=== TASK BRIEF ===
The entries below contain a stretch that opens with the line containing "Si 8.688 9.306 22.483" and closes with the line containing "Si 7.674 5.823 3.449"; set down that stretch exactly, both ends included, and nothing else.

=== Items from a dataset ===
※ ※ ※
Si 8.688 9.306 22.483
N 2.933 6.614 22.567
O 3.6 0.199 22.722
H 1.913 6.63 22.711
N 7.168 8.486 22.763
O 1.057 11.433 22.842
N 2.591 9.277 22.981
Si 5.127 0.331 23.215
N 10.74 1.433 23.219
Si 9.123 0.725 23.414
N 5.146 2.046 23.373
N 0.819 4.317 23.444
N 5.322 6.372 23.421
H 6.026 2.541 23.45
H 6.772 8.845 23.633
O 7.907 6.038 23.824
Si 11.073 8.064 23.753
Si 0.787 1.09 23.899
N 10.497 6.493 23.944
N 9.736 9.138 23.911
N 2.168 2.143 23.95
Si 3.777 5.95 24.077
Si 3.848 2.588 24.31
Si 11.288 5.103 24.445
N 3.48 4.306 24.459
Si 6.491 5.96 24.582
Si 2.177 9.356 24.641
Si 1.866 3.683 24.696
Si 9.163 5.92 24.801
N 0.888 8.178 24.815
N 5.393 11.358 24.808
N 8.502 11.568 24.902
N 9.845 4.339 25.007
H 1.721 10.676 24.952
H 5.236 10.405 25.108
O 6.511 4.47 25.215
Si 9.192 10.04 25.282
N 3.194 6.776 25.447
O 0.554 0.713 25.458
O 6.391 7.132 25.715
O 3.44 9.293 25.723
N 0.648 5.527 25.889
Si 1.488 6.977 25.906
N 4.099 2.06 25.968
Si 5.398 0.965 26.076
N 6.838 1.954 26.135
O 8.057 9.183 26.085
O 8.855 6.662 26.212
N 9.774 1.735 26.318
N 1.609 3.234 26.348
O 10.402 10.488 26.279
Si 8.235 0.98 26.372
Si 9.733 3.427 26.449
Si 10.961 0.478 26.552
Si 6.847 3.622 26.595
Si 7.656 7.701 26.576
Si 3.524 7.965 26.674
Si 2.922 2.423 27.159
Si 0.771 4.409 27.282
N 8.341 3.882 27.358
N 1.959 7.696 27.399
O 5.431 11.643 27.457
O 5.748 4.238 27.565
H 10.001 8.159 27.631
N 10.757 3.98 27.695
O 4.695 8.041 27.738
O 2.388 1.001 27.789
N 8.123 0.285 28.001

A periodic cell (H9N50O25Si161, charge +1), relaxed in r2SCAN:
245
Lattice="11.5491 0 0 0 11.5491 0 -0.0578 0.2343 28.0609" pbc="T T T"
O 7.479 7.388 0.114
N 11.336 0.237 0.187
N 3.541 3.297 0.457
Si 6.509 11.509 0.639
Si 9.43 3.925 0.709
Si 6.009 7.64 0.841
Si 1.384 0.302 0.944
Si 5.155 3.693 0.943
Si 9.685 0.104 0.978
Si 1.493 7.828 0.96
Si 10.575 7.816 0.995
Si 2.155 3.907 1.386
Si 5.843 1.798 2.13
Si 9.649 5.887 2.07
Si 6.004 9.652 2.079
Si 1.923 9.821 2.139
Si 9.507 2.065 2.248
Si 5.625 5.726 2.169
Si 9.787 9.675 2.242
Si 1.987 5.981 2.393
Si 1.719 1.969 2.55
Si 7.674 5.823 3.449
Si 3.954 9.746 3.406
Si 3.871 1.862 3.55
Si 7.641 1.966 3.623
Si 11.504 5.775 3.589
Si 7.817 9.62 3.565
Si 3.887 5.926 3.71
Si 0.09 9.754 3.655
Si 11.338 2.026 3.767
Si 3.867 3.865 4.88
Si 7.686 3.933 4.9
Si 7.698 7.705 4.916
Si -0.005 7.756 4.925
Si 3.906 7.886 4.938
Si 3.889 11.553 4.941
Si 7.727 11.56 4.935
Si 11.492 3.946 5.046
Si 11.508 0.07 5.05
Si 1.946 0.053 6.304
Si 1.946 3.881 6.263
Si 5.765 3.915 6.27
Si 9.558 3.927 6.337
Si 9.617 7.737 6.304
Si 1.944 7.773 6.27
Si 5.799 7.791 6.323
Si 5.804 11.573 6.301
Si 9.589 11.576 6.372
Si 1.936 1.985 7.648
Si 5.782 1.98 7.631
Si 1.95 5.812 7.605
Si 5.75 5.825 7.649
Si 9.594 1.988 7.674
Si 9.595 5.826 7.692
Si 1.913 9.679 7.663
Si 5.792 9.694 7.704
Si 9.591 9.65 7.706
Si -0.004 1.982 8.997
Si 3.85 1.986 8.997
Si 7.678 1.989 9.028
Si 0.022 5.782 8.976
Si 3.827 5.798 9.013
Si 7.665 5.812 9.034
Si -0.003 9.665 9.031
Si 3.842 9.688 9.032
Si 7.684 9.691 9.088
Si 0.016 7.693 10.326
※ ※ ※
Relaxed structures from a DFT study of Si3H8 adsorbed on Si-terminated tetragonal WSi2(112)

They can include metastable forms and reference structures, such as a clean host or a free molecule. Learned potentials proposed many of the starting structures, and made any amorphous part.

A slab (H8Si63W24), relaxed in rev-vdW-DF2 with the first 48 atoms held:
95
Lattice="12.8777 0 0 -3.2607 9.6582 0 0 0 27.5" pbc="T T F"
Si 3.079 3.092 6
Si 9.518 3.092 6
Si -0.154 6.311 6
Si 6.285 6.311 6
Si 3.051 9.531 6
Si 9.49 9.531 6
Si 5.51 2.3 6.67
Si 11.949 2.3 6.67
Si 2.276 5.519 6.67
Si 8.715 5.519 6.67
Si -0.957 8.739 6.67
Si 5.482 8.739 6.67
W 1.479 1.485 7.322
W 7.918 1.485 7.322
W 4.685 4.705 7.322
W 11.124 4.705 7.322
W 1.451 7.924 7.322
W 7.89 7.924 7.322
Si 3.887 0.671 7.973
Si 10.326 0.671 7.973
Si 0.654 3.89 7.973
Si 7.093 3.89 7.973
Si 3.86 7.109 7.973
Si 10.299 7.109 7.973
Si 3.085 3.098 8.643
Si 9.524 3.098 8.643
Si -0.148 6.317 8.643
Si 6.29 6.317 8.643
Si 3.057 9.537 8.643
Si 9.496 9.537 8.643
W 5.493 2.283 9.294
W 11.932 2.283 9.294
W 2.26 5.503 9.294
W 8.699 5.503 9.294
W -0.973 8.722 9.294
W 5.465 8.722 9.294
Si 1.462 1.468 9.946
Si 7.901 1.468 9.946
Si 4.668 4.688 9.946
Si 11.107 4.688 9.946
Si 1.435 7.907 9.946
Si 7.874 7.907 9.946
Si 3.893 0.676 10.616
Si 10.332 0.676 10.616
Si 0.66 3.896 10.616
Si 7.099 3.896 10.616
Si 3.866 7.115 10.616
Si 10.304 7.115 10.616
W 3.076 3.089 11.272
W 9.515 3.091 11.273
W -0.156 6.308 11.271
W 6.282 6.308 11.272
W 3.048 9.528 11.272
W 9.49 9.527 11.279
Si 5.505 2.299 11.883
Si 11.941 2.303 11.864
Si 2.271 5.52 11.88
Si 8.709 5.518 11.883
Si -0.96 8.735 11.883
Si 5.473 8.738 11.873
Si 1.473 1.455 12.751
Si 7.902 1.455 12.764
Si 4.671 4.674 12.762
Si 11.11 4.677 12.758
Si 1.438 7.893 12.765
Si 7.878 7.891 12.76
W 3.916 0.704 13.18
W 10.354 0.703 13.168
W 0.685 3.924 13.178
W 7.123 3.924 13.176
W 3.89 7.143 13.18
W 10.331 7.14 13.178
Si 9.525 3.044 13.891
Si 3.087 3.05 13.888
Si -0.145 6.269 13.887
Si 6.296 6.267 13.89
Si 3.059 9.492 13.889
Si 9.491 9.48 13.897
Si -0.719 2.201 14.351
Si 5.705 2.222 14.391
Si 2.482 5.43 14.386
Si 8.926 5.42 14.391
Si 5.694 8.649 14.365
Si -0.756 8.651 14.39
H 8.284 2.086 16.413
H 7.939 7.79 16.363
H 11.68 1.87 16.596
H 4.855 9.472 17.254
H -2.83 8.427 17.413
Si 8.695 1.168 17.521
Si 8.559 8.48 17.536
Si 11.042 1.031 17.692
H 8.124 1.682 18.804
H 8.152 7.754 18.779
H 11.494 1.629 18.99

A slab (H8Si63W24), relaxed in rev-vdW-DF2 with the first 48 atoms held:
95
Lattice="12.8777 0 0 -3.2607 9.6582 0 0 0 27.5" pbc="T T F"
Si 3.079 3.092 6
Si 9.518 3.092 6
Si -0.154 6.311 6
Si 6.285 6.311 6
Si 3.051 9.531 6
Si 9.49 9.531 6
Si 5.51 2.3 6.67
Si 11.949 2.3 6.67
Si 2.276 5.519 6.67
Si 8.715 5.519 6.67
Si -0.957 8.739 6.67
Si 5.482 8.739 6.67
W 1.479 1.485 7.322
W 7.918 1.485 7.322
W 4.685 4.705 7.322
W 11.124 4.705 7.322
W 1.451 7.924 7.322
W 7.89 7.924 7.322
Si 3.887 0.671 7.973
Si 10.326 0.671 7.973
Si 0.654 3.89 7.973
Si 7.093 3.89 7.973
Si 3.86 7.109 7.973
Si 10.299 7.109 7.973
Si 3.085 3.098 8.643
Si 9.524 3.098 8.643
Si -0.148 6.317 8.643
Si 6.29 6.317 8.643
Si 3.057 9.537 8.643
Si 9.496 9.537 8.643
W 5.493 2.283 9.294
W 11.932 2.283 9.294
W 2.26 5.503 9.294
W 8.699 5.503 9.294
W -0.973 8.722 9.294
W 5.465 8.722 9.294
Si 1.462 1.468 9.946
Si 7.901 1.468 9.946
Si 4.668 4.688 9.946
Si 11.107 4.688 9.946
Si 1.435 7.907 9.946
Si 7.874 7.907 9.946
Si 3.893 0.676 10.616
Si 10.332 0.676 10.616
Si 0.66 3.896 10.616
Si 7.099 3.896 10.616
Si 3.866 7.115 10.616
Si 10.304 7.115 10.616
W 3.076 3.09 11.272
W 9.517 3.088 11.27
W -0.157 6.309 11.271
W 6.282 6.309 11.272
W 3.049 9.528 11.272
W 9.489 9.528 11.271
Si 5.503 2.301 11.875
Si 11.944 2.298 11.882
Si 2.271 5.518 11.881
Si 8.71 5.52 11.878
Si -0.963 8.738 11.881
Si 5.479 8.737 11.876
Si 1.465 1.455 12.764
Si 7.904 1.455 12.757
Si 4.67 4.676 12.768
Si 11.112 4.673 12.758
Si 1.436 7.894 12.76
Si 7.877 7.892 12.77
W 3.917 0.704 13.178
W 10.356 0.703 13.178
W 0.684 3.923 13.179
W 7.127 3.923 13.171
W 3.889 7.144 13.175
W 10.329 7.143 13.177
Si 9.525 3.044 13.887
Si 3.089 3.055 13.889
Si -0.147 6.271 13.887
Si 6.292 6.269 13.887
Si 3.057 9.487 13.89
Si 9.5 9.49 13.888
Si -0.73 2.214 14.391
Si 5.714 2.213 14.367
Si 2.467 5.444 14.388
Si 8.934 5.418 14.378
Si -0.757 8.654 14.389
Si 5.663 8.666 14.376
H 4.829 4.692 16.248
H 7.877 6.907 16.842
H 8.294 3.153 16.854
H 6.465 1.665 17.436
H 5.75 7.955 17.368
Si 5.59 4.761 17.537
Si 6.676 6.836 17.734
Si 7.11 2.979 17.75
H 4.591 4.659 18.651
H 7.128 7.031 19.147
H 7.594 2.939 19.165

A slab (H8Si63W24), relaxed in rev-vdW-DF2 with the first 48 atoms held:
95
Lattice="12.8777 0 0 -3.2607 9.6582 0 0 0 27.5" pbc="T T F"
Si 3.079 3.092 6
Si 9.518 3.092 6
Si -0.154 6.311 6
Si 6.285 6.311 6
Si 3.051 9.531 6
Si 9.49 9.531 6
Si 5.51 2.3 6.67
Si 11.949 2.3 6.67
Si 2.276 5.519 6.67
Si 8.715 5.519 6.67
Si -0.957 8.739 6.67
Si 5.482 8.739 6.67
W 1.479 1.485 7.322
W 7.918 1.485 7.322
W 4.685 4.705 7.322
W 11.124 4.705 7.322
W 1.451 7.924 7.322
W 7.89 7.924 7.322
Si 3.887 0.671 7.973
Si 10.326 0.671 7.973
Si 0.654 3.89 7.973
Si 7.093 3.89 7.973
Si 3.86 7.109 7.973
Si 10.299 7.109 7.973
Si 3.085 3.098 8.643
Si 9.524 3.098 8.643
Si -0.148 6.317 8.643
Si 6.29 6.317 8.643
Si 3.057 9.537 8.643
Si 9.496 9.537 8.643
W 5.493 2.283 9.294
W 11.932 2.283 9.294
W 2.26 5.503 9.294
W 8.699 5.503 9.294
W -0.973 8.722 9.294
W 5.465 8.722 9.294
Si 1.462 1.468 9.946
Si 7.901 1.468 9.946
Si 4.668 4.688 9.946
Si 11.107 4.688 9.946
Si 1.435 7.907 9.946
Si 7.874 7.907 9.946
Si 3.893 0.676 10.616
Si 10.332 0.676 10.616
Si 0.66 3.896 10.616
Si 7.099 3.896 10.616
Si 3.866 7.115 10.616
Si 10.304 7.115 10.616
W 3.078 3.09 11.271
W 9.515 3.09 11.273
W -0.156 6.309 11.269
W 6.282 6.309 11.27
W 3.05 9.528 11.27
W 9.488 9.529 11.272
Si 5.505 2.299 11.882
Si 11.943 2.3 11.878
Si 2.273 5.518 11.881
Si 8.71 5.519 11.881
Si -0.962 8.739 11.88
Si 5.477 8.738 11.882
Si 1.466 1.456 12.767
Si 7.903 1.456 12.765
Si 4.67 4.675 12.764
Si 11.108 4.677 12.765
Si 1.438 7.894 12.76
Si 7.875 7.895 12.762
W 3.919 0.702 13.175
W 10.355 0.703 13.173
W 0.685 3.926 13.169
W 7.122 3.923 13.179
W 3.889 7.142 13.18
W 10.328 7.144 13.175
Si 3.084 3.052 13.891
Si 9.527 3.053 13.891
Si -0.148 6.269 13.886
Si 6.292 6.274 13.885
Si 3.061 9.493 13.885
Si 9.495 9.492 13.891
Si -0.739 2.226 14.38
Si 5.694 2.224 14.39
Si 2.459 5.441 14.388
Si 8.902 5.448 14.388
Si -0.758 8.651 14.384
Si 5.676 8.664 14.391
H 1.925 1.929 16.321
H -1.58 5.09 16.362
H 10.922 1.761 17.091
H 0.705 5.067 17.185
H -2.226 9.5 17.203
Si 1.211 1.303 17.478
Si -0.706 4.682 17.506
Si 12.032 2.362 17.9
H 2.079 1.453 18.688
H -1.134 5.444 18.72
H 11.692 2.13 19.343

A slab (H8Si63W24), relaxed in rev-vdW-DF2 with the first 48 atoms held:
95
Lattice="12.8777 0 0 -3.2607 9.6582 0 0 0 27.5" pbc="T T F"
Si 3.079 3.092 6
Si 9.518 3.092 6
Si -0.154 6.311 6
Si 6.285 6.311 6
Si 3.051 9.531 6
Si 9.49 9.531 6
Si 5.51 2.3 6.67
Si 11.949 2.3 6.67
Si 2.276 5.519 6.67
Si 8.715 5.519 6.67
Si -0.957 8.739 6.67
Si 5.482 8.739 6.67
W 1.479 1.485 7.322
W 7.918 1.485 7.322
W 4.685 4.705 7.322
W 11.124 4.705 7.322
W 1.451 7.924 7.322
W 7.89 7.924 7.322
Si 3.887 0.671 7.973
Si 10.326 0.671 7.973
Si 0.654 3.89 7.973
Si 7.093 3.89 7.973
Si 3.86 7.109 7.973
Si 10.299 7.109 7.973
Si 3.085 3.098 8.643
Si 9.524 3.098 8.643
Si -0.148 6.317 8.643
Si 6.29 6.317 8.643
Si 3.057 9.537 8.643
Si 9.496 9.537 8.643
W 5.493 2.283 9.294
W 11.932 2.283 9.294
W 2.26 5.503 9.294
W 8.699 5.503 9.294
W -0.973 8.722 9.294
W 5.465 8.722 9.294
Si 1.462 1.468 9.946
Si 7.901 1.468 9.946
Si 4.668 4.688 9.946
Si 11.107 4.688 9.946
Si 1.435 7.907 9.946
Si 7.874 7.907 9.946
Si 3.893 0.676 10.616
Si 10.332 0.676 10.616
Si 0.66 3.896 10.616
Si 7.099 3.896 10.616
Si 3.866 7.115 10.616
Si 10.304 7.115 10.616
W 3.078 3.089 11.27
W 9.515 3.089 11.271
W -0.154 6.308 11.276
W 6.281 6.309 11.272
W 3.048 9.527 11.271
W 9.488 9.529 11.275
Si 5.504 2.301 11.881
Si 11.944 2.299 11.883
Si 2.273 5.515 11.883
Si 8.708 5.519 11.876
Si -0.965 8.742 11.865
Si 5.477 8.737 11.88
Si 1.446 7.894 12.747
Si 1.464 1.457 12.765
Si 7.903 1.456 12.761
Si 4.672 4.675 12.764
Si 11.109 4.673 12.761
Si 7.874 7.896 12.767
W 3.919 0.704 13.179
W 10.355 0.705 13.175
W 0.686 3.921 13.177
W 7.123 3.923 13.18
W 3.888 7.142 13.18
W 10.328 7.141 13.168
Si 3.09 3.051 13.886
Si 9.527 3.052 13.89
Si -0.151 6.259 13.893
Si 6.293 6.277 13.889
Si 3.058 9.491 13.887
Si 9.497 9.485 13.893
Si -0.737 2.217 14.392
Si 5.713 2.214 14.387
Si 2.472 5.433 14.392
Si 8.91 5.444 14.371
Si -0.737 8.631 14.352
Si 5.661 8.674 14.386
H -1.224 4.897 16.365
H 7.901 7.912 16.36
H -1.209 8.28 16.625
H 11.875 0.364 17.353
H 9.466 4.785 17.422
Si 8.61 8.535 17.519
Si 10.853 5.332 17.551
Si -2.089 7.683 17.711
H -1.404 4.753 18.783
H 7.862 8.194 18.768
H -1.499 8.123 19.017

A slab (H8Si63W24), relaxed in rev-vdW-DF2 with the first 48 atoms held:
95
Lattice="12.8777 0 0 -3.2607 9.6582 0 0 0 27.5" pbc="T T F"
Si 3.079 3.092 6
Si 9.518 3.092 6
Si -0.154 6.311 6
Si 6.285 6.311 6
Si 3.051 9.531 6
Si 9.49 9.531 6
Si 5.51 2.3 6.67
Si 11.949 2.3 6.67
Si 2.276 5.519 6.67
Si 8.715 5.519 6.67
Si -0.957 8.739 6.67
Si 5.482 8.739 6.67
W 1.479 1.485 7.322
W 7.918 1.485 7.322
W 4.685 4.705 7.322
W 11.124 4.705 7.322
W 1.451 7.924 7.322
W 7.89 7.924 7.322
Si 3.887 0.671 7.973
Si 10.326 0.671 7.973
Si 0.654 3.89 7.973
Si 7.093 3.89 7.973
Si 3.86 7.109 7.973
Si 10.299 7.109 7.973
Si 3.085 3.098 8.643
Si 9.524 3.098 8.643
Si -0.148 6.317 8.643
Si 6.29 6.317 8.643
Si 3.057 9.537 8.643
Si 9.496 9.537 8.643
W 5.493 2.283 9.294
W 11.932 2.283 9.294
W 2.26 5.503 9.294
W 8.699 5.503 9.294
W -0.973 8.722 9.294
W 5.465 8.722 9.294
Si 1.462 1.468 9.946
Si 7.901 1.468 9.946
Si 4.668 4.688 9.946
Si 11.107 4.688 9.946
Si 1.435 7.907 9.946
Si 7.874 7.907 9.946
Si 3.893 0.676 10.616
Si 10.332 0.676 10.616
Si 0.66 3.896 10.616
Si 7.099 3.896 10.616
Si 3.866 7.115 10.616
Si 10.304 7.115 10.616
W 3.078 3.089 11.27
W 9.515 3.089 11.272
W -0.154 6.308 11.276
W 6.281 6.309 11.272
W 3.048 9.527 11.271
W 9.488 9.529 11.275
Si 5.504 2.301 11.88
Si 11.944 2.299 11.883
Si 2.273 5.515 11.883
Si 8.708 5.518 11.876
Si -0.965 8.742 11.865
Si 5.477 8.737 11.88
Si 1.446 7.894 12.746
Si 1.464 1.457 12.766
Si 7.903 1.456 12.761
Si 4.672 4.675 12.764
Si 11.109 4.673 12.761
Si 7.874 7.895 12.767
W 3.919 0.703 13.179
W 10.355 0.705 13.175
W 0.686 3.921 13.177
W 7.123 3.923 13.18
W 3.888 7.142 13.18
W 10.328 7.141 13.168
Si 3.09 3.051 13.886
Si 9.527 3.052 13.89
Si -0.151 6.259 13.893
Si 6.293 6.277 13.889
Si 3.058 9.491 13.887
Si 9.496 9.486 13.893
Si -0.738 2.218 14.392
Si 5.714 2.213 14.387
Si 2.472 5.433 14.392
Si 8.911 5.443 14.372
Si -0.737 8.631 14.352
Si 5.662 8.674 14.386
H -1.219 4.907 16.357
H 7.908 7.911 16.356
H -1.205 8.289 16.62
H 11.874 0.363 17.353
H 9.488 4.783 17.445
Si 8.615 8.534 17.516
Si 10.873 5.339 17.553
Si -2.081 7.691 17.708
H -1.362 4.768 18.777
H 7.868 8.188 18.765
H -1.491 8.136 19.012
※ ※ ※
=== EXERCISE SOLUTION ===
Si 8.688 9.306 22.483
N 2.933 6.614 22.567
O 3.6 0.199 22.722
H 1.913 6.63 22.711
N 7.168 8.486 22.763
O 1.057 11.433 22.842
N 2.591 9.277 22.981
Si 5.127 0.331 23.215
N 10.74 1.433 23.219
Si 9.123 0.725 23.414
N 5.146 2.046 23.373
N 0.819 4.317 23.444
N 5.322 6.372 23.421
H 6.026 2.541 23.45
H 6.772 8.845 23.633
O 7.907 6.038 23.824
Si 11.073 8.064 23.753
Si 0.787 1.09 23.899
N 10.497 6.493 23.944
N 9.736 9.138 23.911
N 2.168 2.143 23.95
Si 3.777 5.95 24.077
Si 3.848 2.588 24.31
Si 11.288 5.103 24.445
N 3.48 4.306 24.459
Si 6.491 5.96 24.582
Si 2.177 9.356 24.641
Si 1.866 3.683 24.696
Si 9.163 5.92 24.801
N 0.888 8.178 24.815
N 5.393 11.358 24.808
N 8.502 11.568 24.902
N 9.845 4.339 25.007
H 1.721 10.676 24.952
H 5.236 10.405 25.108
O 6.511 4.47 25.215
Si 9.192 10.04 25.282
N 3.194 6.776 25.447
O 0.554 0.713 25.458
O 6.391 7.132 25.715
O 3.44 9.293 25.723
N 0.648 5.527 25.889
Si 1.488 6.977 25.906
N 4.099 2.06 25.968
Si 5.398 0.965 26.076
N 6.838 1.954 26.135
O 8.057 9.183 26.085
O 8.855 6.662 26.212
N 9.774 1.735 26.318
N 1.609 3.234 26.348
O 10.402 10.488 26.279
Si 8.235 0.98 26.372
Si 9.733 3.427 26.449
Si 10.961 0.478 26.552
Si 6.847 3.622 26.595
Si 7.656 7.701 26.576
Si 3.524 7.965 26.674
Si 2.922 2.423 27.159
Si 0.771 4.409 27.282
N 8.341 3.882 27.358
N 1.959 7.696 27.399
O 5.431 11.643 27.457
O 5.748 4.238 27.565
H 10.001 8.159 27.631
N 10.757 3.98 27.695
O 4.695 8.041 27.738
O 2.388 1.001 27.789
N 8.123 0.285 28.001

A periodic cell (H9N50O25Si161, charge +1), relaxed in r2SCAN:
245
Lattice="11.5491 0 0 0 11.5491 0 -0.0578 0.2343 28.0609" pbc="T T T"
O 7.479 7.388 0.114
N 11.336 0.237 0.187
N 3.541 3.297 0.457
Si 6.509 11.509 0.639
Si 9.43 3.925 0.709
Si 6.009 7.64 0.841
Si 1.384 0.302 0.944
Si 5.155 3.693 0.943
Si 9.685 0.104 0.978
Si 1.493 7.828 0.96
Si 10.575 7.816 0.995
Si 2.155 3.907 1.386
Si 5.843 1.798 2.13
Si 9.649 5.887 2.07
Si 6.004 9.652 2.079
Si 1.923 9.821 2.139
Si 9.507 2.065 2.248
Si 5.625 5.726 2.169
Si 9.787 9.675 2.242
Si 1.987 5.981 2.393
Si 1.719 1.969 2.55
Si 7.674 5.823 3.449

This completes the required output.